#### [Aim of the task]
The task calls for the count of lines containing "OMat" in these records, given as a number with no other words.

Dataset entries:
First-principles data

CuF12FePt2 (space group P-1) was studied in PET-OMat-S (machine-learned potential), where its lowest optical phonon frequency at Γ (imaginary shown as negative) equals 71.33 cm⁻¹.
Within DFT-PBEsol, GeSi (space group P2_1/m) (+2% biaxial strain in the (001) plane, other dimensions held) is found to have a lowest optical phonon frequency at Γ (imaginary shown as negative) of 81.59 cm⁻¹.
Within PET-OMat-S (machine-learned potential), AlBiLa2O6 (space group P4/mmm) is found to have a lowest optical phonon frequency at Γ (imaginary shown as negative) of -248.9 cm⁻¹.
Within RPBE, AlScO3 (space group C2/m) is found to have a lowest optical phonon frequency at Γ (imaginary shown as negative) of 113.5 cm⁻¹.
PtS2 (space group P-3m1) was studied in rVV10, where its lowest optical phonon frequency at Γ (imaginary shown as negative) equals 273.1 cm⁻¹.
Within MACE-MPA-0 (machine-learned potential), Ru3Co5Si8 (space group Cm) is found to have a lowest optical phonon frequency at Γ (imaginary shown as negative) of 103.7 cm⁻¹.
zinc-blende GaP (+2% biaxial strain in the (110) plane, other dimensions held) was studied in DFT-PBEsol, where its lowest optical phonon frequency at Γ (imaginary shown as negative) equals 334.4 cm⁻¹.
Within DFT-PBEsol, Hf3O8Zr (space group P-4m2) is found to have a lowest optical phonon frequency at Γ (imaginary shown as negative) of 38.82 cm⁻¹, a mean clamped-ion dielectric constant of 5.249, a static refractive index n(0) averaged over directions of 2.291 and a birefringence Δn (ne − no) of -0.110.
Within DFT-PBEsol, GePt (space group P6_3mc) is found to have a lowest optical phonon frequency at Γ (imaginary shown as negative) of 42.52 cm⁻¹.
Within PET-OMat-S (machine-learned potential), AgMg2Pd (space group P4/mmm) (+1.2% biaxial strain in the (110) plane) is found to have a lowest optical phonon frequency at Γ (imaginary shown as negative) of 86.14 cm⁻¹.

#### [The answer]
3